One part of the entries below is wanted: the lines from the one containing "In -5.037 4.026 -11.119" through the one containing "In -2.8 -3.406 -5.615". Write those out exactly and nothing else.
┌─ Records for the task
O -10.265 6.679 -11.159
O -3.352 2.046 -11.032
O -7.505 -2.87 -9.772
O -2.113 -2.641 -9.822
O -5.959 -7.715 -9.675
O -0.546 1.915 -9.732
O -7.59 6.779 -9.688
O -5.987 1.997 -9.618
In -5.555 -3.487 -9.371
In -0.245 -3.47 -9.3
In -7.944 1.351 -9.27
In -5.642 6.172 -9.266
In -2.495 1.442 -9.138
In -5.171 -6.107 -8.614
In -8.277 -1.304 -8.647
In -10.693 3.547 -8.563
In -2.947 -1.226 -8.471
In -5.217 3.591 -8.51
O -10.249 -1.916 -8.328
O -3.254 -6.803 -8.154
O -8.731 2.933 -8.17
O -4.865 7.774 -8.163
O -4.885 -1.925 -8.148
O -3.24 3.038 -8.091
O -1.928 7.398 -6.926
O -0.537 2.792 -6.762
O -0.59 -6.834 -6.745
O -2.16 -1.953 -6.703
O -7.666 -1.884 -6.704
O -5.962 2.925 -6.665
In -2.505 -6.127 -6.31
In -5.695 -1.298 -6.299
In -0.2 -1.344 -6.283
In -2.426 3.445 -6.195
In -2.99 -3.551 -5.65
In -5.229 1.3 -5.578
In -2.876 6.036 -5.589
O -4.921 -2.895 -5.197
O -3.253 1.851 -5.167
O -2.19 -2.956 -3.813
O -0.539 1.986 -3.789
In -0.243 -3.547 -3.337
In -2.445 1.273 -3.313
In -2.885 -1.377 -2.693

One interstitial In atom (In33O32, charge +3), loosely relaxed in r2SCAN:
65
Lattice="0 9.6348 -5.9663 0 -9.6348 -5.9663 -10.872 0 -5.9663" pbc="T T T"
In -7.932 1.259 -15.257
In -8.422 -1.323 -14.564
In -10.687 3.55 -14.617
O -10.372 -1.915 -14.177
O -8.712 2.906 -14.248
O -7.567 -2.117 -12.81
O -5.939 3.046 -12.66
In -8.095 3.532 -12.383
In -5.698 -1.427 -12.266
In -8.01 -6.188 -12.203
In -8.453 -3.565 -11.569
In -5.296 1.208 -11.637
In -10.584 1.286 -11.62
In -8.41 6.12 -11.592
In -10.662 -8.388 -11.549
O -8.584 1.844 -11.283
O -4.858 -2.953 -11.192
O -10.433 -2.95 -11.241
O -10.35 6.706 -11.191
O -8.713 -7.812 -11.145
O -3.571 2.447 -11.111
In -5.045 4.071 -11.078
O -0.741 2.126 -9.889
O -6 2.382 -9.912
O -7.584 -2.805 -9.809
O -7.578 6.791 -9.78
O -2.189 -2.882 -9.674
O -5.912 -7.868 -9.557
In -5.68 -3.532 -9.342
In -0.237 -3.516 -9.313
In -7.876 1.397 -9.345
In -2.621 1.434 -9.345
In -5.746 6.203 -9.058
In -5.123 -6.142 -8.726
In -10.523 3.552 -8.67
In -8.299 -1.256 -8.594
In -2.977 -1.262 -8.643
O -3.2 -6.745 -8.167
O -4.893 -1.976 -8.18
O -10.277 -1.843 -8.209
O -8.554 3.01 -8.239
In -5.265 3.536 -8.179
O -4.875 7.83 -8.2
O -3.305 2.914 -8.061
O -0.391 -6.808 -6.825
O -7.552 -2.016 -6.781
O -0.484 2.871 -6.772
O -2.248 -1.752 -6.706
O -2.176 7.706 -6.693
In -2.239 -6.048 -6.451
O -6.061 2.662 -6.537
In -0.218 -1.278 -6.352
In -5.607 -1.511 -6.274
In -0.212 8.307 -6.328
In -2.402 3.482 -6.231
In -2.69 -3.44 -5.625
In -2.875 6.091 -5.579
In -5.133 1.114 -5.432
O -4.922 -3.449 -5.216
O -3.234 1.91 -5.129
O -0.425 1.956 -3.801
O -2.182 -2.88 -3.703
In -0.182 -3.457 -3.309
In -2.351 1.319 -3.315
In -2.867 -1.26 -2.577

One interstitial In atom (In33O32, charge +2, atomic moments summing to 0.7 μB), loosely relaxed in r2SCAN:
65
Lattice="0 9.6348 -5.9663 0 -9.6348 -5.9663 -10.872 0 -5.9663" pbc="T T T"
In -7.917 1.247 -15.262
In -8.395 -1.34 -14.564
In -10.673 3.536 -14.607
O -10.355 -1.913 -14.184
O -8.707 2.881 -14.232
O -7.592 -2.088 -12.77
O -5.956 2.898 -12.671
In -8.058 3.505 -12.369
In -5.691 -1.469 -12.26
In -8.01 -6.18 -12.208
In -8.437 -3.57 -11.555
In -5.27 1.124 -11.576
In -10.599 1.281 -11.602
In -8.385 6.125 -11.601
In -10.667 -8.389 -11.546
O -4.867 -3.002 -11.177
O -10.4 -2.932 -11.221
O -8.614 1.86 -11.24
O -3.51 2.293 -11.16
O -10.342 6.692 -11.199
O -8.717 -7.804 -11.142
In -5.037 4.026 -11.119
O -0.714 2.092 -9.856
O -7.588 -2.836 -9.775
O -5.964 2.23 -9.839
O -7.6 6.742 -9.755
O -2.177 -2.878 -9.685
O -5.918 -7.832 -9.596
In -2.623 1.425 -9.352
In -5.672 -3.528 -9.303
In -0.227 -3.517 -9.314
In -7.864 1.37 -9.323
In -5.683 6.215 -9.181
In -5.145 -6.149 -8.68
In -10.541 3.535 -8.66
In -8.323 -1.266 -8.598
In -2.964 -1.253 -8.648
O -3.187 -6.695 -8.19
O -10.296 -1.863 -8.207
O -4.902 -1.92 -8.217
O -8.579 2.979 -8.226
In -5.265 3.589 -8.224
O -4.878 7.823 -8.196
O -3.305 2.922 -8.08
O -0.415 -6.807 -6.81
O -7.576 -1.965 -6.765
O -0.483 2.872 -6.762
O -2.22 -1.771 -6.732
O -2.181 7.709 -6.691
O -6.056 2.738 -6.556
In -2.264 -6.035 -6.43
In -0.209 -1.29 -6.356
In -5.624 -1.387 -6.314
In -2.408 3.487 -6.253
In -0.211 8.3 -6.325
In -2.8 -3.406 -5.615
In -2.877 6.087 -5.58
In -5.145 1.181 -5.486
O -4.894 -3.069 -5.228
O -3.229 1.924 -5.141
O -0.454 1.945 -3.788
O -2.173 -2.868 -3.708
In -0.197 -3.472 -3.321
In -2.39 1.327 -3.309
In -2.882 -1.26 -2.579

One interstitial O atom (In32O33, charge +2), loosely relaxed in r2SCAN:
65
Lattice="0 9.6348 -5.9663 0 -9.6348 -5.9663 -10.872 0 -5.9663" pbc="T T T"
In -7.749 1.254 -15.292
In -10.339 3.297 -14.814
In -8.379 -1.317 -14.475
O -8.415 3.021 -14.268
O -10.342 -1.944 -14.078
O -5.915 2.904 -12.739
O -7.759 -1.905 -12.546
In -7.895 -6.18 -12.296
In -7.833 3.582 -12.292
In -5.79 -1.288 -12.194
In -10.652 -8.295 -11.665
In -5.225 1.315 -11.598
In -10.576 1.37 -11.646
In -8.306 6.19 -11.568
In -8.298 -3.612 -11.472
O -8.613 1.917 -11.271
O -3.24 1.864 -11.297
O -4.848 -2.885 -11.229
O -10.286 6.728 -11.164
O -8.769 -7.619 -11.036
O -10.379 -3.249 -10.839
O -2.062 -2.659 -9.959
O -0.658 2.07 -9.9
O -5.823 -7.751 -9.771
O -7.529 -2.868 -9.693
O -5.948 1.983 -9.739
O -7.666 6.724 -9.634
In -7.893 1.321 -9.365
In -2.558 1.363 -9.378
In -5.577 -3.517 -9.337
In -0.234 -3.484 -9.321
In -5.681 6.163 -9.308
In -2.945 -1.248 -8.679
In -5.186 -6.105 -8.636
In -8.265 -1.272 -8.577
In -10.603 3.559 -8.629
In -5.213 3.574 -8.599
O -3.176 -6.562 -8.291
O -3.222 3.001 -8.29
O -4.863 -1.907 -8.224
O -8.69 2.848 -8.172
O -5.08 7.819 -8.16
O -10.173 -1.905 -8.009
O -1.984 7.508 -7.114
O -0.36 2.952 -6.951
O -2.184 -2.027 -6.868
O -0.561 -6.775 -6.848
O -7.587 -1.803 -6.669
O -5.933 2.897 -6.742
In -2.347 3.541 -6.466
In -5.606 -1.256 -6.356
In -2.478 -6.114 -6.344
In -0.335 -1.313 -6.336
In -0.212 8.35 -6.177
In -3.07 -3.528 -5.689
In -5.056 1.327 -5.691
In -2.911 6.131 -5.714
O -3.08 1.935 -5.352
O -5.028 -2.935 -5.272
O -0.077 -4.523 -4.151
O -2.467 -2.526 -3.925
O -0.467 1.984 -3.848
In -2.436 1.471 -3.396
In -0.771 -2.924 -2.932
In -3.238 -1.023 -2.627

One interstitial O atom (In32O33, charge -2), loosely relaxed in r2SCAN:
65
Lattice="0 9.6348 -5.9663 0 -9.6348 -5.9663 -10.872 0 -5.9663" pbc="T T T"
In -7.756 1.479 -15.081
In -10.761 3.536 -14.58
In -8.325 -1.17 -14.513
O -8.805 3.057 -14.163
O -10.295 -1.851 -14.147
O -6.426 2.292 -13.21
O -7.608 -1.87 -12.644
In -7.795 -6.139 -12.285
In -7.909 3.493 -12.314
In -5.652 -1.212 -12.195
In -8.347 -3.511 -11.586
In -5.14 1.439 -11.575
In -10.555 -8.285 -11.543
In -10.742 1.393 -11.538
In -8.304 6.132 -11.524
O -2.945 1.422 -11.357
O -4.737 3.502 -11.274
O -10.289 6.724 -11.161
O -8.606 -7.661 -11.087
O -4.898 -2.876 -11.114
O -10.28 -2.819 -11.141
O -8.802 2.044 -11.095
O -5.944 -7.476 -9.951
O -7.617 -2.91 -9.69
O -2.137 -2.937 -9.715
O -7.605 6.851 -9.684
O -6.017 1.691 -9.632
O -0.453 1.82 -9.634
In -2.423 1.185 -9.355
In -5.666 -3.51 -9.257
In -0.156 -3.491 -9.274
In -8.005 1.292 -9.294
In -5.644 6.188 -9.247
In -5.139 3.502 -9.028
In -2.907 -1.363 -8.558
In -8.397 -1.319 -8.587
In -5.245 -6.115 -8.508
In -10.699 3.529 -8.454
O -3.2 2.889 -8.382
O -3.306 -6.726 -8.125
O -10.333 -1.949 -8.144
O -4.865 -1.948 -8.142
O -8.76 2.816 -8.077
O -4.894 7.773 -8.1
O -5.866 2.98 -6.932
O -7.576 -1.936 -6.736
O -2.136 -1.914 -6.697
O -0.605 2.976 -6.71
O -2.135 7.719 -6.706
O -0.583 -6.704 -6.607
In -2.614 3.538 -6.464
In -5.637 -1.253 -6.311
In -0.2 -1.249 -6.31
In -0.184 8.36 -6.279
In -2.668 -6.227 -6.128
In -5.209 1.386 -5.774
In -2.925 -3.526 -5.572
In -2.956 6.139 -5.614
O -3.217 1.901 -5.305
O -4.838 -2.743 -5.122
O -2.177 -2.786 -3.724
O -0.601 1.987 -3.689
In -0.257 -3.477 -3.356
In -2.569 1.367 -3.352
In -2.953 -1.239 -2.567

In in place of one O atom (In33O31, charge +1), loosely relaxed in r2SCAN:
64
Lattice="0 9.6348 -5.9663 0 -9.6348 -5.9663 -10.872 0 -5.9663" pbc="T T T"
In -7.95 1.36 -15.268
In -8.455 -1.257 -14.589
In -10.64 3.52 -14.486
O -10.401 -1.882 -14.206
O -8.64 3.021 -14.195
O -7.565 -1.729 -12.725
O -5.943 3.01 -12.658
In -5.597 -1.103 -12.389
In -7.882 -6.208 -12.335
In -7.947 3.535 -12.269
In -7.495 -3.52 -11.726
In -10.676 -8.203 -11.592
In -10.62 1.135 -11.558
In -8.4 6.151 -11.585
In -5.169 1.438 -11.544
O -5.164 -2.949 -11.308
O -8.657 -7.776 -11.235
In -10.464 -4.595 -11.249
O -8.665 1.883 -11.224
O -3.174 1.943 -11.195
O -10.36 6.813 -11.225
O -2.279 -2.794 -9.811
O -5.985 -7.66 -9.699
O -7.608 -2.934 -9.721
O -5.96 1.968 -9.691
O -0.521 1.988 -9.716
O -7.65 6.79 -9.721
In -0.303 -3.435 -9.39
In -7.927 1.301 -9.345
In -2.466 1.369 -9.282
In -5.698 6.158 -9.325
In -5.624 -3.442 -9.191
In -8.438 -1.334 -8.659
In -10.619 3.574 -8.712
In -5.211 -6.081 -8.589
In -5.197 3.566 -8.58
In -2.889 -1.223 -8.536
In -0.786 6.105 -8.347
O -3.233 -6.688 -8.205
O -10.398 -1.854 -8.187
O -4.884 -1.802 -8.198
O -8.681 2.936 -8.237
O -3.223 2.99 -8.214
O -4.898 7.763 -8.224
O -2.04 7.424 -6.952
O -7.64 -1.929 -6.79
O -0.453 -6.47 -6.691
O -2.158 -1.933 -6.727
O -0.54 2.748 -6.713
O -5.906 2.899 -6.72
In -2.533 -6.062 -6.345
In -5.722 -1.265 -6.334
In -2.454 3.48 -6.314
In -0.233 8.45 -6.31
In -0.102 -1.67 -6.175
In -3.004 -3.464 -5.615
In -5.207 1.305 -5.569
In -3.1 6.089 -5.618
O -4.965 -2.884 -5.24
O -3.249 1.916 -5.201
O -2.237 -2.881 -3.751
O -0.482 1.898 -3.723
In -2.454 1.361 -3.348
In -2.981 -1.232 -2.712

In in place of one O atom (In33O31, charge +3), loosely relaxed in r2SCAN:
64
Lattice="0 9.6348 -5.9663 0 -9.6348 -5.9663 -10.872 0 -5.9663" pbc="T T T"
In -8.084 1.263 -15.242
In -8.624 -1.391 -14.458
In -10.709 3.516 -14.455
O -8.745 2.922 -14.133
O -10.388 -2.384 -13.718
O -7.497 -1.876 -12.739
O -6.017 2.966 -12.645
In -7.853 -6.261 -12.354
In -5.589 -1.155 -12.355
In -8.003 3.521 -12.25
In -10.506 -4.282 -11.954
In -10.721 -8.19 -11.645
In -7.445 -3.618 -11.649
In -5.198 1.387 -11.587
└─
**Answer box**
In -5.037 4.026 -11.119
O -0.714 2.092 -9.856
O -7.588 -2.836 -9.775
O -5.964 2.23 -9.839
O -7.6 6.742 -9.755
O -2.177 -2.878 -9.685
O -5.918 -7.832 -9.596
In -2.623 1.425 -9.352
In -5.672 -3.528 -9.303
In -0.227 -3.517 -9.314
In -7.864 1.37 -9.323
In -5.683 6.215 -9.181
In -5.145 -6.149 -8.68
In -10.541 3.535 -8.66
In -8.323 -1.266 -8.598
In -2.964 -1.253 -8.648
O -3.187 -6.695 -8.19
O -10.296 -1.863 -8.207
O -4.902 -1.92 -8.217
O -8.579 2.979 -8.226
In -5.265 3.589 -8.224
O -4.878 7.823 -8.196
O -3.305 2.922 -8.08
O -0.415 -6.807 -6.81
O -7.576 -1.965 -6.765
O -0.483 2.872 -6.762
O -2.22 -1.771 -6.732
O -2.181 7.709 -6.691
O -6.056 2.738 -6.556
In -2.264 -6.035 -6.43
In -0.209 -1.29 -6.356
In -5.624 -1.387 -6.314
In -2.408 3.487 -6.253
In -0.211 8.3 -6.325
In -2.8 -3.406 -5.615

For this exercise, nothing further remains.